## YOUR GOAL
Give back exactly the lines of the data below, starting with the line that has "Si 0 5.44 11.054" and going on through the line that has "H 11.523 0.881 16.086".

#####

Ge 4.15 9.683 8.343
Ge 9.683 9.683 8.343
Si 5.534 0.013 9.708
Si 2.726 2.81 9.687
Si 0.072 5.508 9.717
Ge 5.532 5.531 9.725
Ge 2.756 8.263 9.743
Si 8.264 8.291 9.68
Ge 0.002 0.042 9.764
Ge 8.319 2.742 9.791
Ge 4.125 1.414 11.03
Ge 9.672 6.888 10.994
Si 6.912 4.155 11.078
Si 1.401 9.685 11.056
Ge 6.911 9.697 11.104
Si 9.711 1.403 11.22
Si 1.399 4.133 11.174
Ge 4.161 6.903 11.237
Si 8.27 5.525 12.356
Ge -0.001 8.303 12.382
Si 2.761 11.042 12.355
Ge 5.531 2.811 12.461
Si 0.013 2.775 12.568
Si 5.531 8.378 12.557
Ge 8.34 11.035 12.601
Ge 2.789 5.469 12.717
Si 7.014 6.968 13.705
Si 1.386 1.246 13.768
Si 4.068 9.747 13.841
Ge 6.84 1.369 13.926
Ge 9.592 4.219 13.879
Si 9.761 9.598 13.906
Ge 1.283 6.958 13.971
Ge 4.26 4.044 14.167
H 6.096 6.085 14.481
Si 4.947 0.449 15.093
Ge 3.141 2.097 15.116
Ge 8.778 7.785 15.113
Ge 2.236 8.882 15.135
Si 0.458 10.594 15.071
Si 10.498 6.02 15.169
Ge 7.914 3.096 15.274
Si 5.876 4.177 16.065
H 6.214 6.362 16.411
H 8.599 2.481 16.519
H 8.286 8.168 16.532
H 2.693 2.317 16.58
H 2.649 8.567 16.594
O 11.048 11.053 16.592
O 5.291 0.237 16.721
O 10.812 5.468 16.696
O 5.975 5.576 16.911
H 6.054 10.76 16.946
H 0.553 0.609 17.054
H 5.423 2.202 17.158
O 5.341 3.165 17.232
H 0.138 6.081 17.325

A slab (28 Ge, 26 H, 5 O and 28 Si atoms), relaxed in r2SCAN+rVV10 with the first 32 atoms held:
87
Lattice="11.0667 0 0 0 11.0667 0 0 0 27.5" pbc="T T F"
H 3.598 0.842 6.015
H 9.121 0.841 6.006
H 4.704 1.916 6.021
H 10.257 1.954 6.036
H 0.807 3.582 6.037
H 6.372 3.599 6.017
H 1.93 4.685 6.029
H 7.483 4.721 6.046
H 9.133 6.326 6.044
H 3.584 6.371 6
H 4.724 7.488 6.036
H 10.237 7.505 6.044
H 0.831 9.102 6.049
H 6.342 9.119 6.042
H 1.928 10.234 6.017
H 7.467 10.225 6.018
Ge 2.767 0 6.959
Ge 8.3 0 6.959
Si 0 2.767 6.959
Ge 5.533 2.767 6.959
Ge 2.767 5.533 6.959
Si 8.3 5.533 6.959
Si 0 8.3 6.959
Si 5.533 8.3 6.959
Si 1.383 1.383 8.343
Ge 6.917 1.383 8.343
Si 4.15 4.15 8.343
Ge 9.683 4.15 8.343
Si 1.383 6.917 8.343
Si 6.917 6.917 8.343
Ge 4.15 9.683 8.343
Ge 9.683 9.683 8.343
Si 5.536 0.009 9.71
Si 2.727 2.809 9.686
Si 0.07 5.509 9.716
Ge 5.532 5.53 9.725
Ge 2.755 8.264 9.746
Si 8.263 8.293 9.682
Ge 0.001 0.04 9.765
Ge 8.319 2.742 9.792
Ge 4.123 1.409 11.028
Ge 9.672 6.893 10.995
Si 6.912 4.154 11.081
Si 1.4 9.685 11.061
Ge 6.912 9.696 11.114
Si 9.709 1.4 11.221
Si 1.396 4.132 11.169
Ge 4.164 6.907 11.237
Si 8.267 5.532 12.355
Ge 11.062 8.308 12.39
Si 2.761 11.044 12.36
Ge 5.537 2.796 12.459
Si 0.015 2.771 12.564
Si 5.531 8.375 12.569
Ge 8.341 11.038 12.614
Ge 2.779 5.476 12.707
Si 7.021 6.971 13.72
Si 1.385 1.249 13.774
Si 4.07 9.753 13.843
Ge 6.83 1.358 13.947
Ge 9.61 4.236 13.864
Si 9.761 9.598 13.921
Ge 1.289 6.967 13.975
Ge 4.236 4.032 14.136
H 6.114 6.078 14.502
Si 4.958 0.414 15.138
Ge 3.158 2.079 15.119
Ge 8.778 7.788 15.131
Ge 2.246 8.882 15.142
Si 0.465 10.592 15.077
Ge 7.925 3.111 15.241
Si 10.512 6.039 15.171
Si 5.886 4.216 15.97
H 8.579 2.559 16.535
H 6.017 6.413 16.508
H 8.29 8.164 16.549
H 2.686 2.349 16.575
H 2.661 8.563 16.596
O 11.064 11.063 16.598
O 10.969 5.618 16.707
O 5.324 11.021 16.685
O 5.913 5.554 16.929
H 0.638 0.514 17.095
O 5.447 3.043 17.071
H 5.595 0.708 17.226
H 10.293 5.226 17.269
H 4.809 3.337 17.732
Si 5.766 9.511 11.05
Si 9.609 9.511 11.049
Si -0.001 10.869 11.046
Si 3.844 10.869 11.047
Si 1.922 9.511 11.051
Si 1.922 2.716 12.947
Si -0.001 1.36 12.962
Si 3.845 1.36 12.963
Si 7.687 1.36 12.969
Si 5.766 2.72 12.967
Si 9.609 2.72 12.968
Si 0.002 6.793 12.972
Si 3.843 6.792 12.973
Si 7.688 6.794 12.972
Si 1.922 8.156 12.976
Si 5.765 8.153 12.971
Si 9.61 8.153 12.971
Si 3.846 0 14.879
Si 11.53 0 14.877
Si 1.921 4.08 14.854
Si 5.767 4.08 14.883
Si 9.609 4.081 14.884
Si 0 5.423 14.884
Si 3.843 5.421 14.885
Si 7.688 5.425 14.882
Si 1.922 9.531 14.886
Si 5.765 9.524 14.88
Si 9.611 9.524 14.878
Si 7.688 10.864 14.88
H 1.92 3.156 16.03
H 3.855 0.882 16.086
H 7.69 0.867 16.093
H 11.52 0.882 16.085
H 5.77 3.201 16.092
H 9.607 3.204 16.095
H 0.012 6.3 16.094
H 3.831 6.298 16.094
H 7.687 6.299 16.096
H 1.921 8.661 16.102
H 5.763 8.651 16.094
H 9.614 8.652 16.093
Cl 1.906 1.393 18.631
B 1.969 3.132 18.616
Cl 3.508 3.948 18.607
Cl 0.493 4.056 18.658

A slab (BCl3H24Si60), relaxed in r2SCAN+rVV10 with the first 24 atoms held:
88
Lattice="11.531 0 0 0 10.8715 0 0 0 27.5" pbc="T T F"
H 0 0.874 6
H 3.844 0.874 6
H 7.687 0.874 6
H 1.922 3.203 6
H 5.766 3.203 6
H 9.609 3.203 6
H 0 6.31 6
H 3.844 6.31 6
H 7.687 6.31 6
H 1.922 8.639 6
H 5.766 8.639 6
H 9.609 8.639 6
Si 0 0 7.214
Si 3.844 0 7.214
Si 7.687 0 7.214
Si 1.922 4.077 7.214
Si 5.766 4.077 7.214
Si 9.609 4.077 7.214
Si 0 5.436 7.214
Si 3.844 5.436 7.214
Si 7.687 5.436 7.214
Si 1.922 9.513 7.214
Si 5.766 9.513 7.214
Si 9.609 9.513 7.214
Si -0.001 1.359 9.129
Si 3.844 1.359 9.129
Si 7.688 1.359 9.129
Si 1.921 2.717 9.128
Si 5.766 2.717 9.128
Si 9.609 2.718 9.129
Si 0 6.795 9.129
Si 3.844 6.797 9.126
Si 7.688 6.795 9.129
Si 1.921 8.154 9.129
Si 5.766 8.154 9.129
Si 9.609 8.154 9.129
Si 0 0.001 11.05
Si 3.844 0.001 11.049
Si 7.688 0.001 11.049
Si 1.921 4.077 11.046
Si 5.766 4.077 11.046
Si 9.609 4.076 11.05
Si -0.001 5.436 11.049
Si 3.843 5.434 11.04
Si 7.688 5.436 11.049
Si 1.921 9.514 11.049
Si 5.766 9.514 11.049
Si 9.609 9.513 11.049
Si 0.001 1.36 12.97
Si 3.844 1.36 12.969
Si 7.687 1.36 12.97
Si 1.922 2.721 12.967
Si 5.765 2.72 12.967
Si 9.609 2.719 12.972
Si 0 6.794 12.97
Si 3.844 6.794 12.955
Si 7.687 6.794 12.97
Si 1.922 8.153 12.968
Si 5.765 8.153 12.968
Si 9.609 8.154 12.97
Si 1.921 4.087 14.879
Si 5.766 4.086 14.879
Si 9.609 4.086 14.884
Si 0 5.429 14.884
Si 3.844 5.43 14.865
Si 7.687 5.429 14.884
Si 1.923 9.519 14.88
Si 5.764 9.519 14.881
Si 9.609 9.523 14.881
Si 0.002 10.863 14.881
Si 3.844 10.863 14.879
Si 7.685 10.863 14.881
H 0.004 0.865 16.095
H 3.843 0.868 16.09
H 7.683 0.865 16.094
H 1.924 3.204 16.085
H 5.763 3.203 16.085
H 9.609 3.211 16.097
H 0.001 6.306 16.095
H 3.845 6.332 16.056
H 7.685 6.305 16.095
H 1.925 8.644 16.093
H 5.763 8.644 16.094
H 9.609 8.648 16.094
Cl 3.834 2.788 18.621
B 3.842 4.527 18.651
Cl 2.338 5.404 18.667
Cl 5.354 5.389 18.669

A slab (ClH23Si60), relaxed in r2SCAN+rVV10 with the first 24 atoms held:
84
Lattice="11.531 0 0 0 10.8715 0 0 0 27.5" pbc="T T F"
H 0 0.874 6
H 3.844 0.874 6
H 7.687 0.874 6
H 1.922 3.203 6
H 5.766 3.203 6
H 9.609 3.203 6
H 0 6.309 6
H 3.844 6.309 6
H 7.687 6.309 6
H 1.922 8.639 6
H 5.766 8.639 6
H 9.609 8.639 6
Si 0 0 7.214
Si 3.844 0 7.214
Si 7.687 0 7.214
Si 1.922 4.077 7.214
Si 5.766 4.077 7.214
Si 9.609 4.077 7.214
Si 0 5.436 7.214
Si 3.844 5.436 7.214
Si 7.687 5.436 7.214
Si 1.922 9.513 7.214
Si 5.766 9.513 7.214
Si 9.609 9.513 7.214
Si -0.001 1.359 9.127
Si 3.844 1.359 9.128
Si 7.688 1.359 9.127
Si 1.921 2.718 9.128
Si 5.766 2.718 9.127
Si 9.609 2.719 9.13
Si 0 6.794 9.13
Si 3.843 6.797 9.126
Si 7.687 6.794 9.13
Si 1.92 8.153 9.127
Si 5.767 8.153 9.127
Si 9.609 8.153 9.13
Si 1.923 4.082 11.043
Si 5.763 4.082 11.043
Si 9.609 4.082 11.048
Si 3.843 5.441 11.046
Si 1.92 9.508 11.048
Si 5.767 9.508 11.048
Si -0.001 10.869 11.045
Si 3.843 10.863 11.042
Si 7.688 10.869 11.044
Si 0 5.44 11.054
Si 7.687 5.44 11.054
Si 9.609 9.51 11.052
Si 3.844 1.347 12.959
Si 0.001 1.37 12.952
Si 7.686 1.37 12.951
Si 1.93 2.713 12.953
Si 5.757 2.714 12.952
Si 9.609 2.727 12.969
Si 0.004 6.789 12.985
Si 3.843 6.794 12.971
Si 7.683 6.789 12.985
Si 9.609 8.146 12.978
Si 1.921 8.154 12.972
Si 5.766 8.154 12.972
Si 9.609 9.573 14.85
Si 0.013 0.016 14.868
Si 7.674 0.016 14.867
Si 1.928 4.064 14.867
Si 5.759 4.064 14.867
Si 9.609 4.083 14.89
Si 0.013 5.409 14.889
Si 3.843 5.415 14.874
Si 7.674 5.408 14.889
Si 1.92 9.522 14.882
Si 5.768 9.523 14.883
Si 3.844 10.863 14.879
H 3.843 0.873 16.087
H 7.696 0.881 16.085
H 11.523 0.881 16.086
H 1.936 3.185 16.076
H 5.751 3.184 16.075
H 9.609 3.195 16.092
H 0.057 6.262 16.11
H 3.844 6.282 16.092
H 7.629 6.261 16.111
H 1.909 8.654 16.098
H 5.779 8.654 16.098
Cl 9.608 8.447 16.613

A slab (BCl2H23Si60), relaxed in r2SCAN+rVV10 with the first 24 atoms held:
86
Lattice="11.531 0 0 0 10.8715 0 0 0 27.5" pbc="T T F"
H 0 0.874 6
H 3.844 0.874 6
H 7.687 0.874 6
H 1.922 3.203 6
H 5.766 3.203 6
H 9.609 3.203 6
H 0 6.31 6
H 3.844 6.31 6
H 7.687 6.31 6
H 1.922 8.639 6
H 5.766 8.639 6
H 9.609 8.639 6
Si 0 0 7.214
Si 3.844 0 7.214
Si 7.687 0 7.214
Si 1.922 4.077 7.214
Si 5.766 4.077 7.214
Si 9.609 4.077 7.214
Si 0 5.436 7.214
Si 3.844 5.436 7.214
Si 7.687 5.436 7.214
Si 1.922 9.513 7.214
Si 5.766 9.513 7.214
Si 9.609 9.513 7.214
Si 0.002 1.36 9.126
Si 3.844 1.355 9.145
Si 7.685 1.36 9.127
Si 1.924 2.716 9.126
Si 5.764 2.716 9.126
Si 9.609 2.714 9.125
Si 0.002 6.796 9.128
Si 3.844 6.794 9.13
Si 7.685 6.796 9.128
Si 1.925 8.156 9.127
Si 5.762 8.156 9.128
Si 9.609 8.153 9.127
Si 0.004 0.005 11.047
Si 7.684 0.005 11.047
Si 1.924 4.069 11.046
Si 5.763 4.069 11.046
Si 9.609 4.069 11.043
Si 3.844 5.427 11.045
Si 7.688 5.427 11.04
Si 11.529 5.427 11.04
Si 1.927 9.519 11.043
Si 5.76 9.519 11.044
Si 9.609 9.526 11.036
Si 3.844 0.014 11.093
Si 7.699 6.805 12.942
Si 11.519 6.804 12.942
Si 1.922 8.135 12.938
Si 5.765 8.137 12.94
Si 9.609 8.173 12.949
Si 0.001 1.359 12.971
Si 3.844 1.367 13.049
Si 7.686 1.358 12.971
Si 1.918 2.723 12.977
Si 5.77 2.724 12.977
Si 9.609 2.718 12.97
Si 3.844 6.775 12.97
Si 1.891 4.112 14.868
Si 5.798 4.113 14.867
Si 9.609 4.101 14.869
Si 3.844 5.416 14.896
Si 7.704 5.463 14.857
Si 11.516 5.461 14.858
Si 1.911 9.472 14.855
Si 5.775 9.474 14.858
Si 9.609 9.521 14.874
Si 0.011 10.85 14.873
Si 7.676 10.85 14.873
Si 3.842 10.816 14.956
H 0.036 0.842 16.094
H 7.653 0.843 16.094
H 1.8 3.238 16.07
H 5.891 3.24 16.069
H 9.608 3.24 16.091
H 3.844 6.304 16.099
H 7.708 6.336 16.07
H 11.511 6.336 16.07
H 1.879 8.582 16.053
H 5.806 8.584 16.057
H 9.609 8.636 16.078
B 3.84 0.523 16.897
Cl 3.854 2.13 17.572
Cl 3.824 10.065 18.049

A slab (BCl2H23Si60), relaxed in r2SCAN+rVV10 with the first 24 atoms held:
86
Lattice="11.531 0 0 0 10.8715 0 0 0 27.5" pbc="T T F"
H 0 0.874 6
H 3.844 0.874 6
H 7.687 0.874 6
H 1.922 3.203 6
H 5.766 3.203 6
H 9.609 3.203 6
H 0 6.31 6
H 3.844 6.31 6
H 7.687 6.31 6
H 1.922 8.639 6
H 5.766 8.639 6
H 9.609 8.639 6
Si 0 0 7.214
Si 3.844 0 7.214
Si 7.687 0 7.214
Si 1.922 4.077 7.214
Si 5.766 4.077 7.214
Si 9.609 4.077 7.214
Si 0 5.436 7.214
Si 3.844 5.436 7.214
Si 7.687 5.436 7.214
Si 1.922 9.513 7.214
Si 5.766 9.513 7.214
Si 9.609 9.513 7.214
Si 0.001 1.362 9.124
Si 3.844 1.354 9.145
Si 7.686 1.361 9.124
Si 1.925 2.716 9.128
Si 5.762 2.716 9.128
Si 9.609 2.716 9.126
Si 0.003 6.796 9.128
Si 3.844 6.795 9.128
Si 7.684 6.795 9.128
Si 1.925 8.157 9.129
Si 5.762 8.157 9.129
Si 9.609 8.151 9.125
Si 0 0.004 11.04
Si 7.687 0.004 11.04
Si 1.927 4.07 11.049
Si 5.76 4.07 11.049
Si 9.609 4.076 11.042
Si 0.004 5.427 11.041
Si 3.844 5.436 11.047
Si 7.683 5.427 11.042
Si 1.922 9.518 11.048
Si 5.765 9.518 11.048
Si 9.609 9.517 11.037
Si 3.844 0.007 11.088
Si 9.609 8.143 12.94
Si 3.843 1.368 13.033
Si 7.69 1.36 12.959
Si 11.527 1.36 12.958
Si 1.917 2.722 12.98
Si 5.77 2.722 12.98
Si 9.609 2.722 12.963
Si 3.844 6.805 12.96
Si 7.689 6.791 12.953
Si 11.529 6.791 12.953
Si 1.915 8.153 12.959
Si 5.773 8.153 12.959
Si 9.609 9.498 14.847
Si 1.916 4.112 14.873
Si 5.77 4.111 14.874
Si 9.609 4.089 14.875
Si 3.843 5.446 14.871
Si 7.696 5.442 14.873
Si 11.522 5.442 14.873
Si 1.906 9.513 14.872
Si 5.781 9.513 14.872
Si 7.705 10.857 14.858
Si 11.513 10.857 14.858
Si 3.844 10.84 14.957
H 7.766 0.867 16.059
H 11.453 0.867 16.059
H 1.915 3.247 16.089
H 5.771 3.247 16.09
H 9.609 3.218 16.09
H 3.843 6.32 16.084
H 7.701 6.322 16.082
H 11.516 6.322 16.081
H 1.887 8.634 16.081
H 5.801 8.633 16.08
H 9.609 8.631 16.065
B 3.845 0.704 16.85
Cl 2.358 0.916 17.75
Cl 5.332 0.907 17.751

#####

## RESULT
Si 0 5.44 11.054
Si 7.687 5.44 11.054
Si 9.609 9.51 11.052
Si 3.844 1.347 12.959
Si 0.001 1.37 12.952
Si 7.686 1.37 12.951
Si 1.93 2.713 12.953
Si 5.757 2.714 12.952
Si 9.609 2.727 12.969
Si 0.004 6.789 12.985
Si 3.843 6.794 12.971
Si 7.683 6.789 12.985
Si 9.609 8.146 12.978
Si 1.921 8.154 12.972
Si 5.766 8.154 12.972
Si 9.609 9.573 14.85
Si 0.013 0.016 14.868
Si 7.674 0.016 14.867
Si 1.928 4.064 14.867
Si 5.759 4.064 14.867
Si 9.609 4.083 14.89
Si 0.013 5.409 14.889
Si 3.843 5.415 14.874
Si 7.674 5.408 14.889
Si 1.92 9.522 14.882
Si 5.768 9.523 14.883
Si 3.844 10.863 14.879
H 3.843 0.873 16.087
H 7.696 0.881 16.085
H 11.523 0.881 16.086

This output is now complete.